■ What this task involves ■
If a line in the entries below includes the string "atom", copy it out.

(Dataset entries)
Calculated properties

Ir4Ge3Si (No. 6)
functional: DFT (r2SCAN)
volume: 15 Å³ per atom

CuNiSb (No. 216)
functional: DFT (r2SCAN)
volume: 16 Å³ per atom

■ Exercise solution ■
volume: 15 Å³ per atom
volume: 16 Å³ per atom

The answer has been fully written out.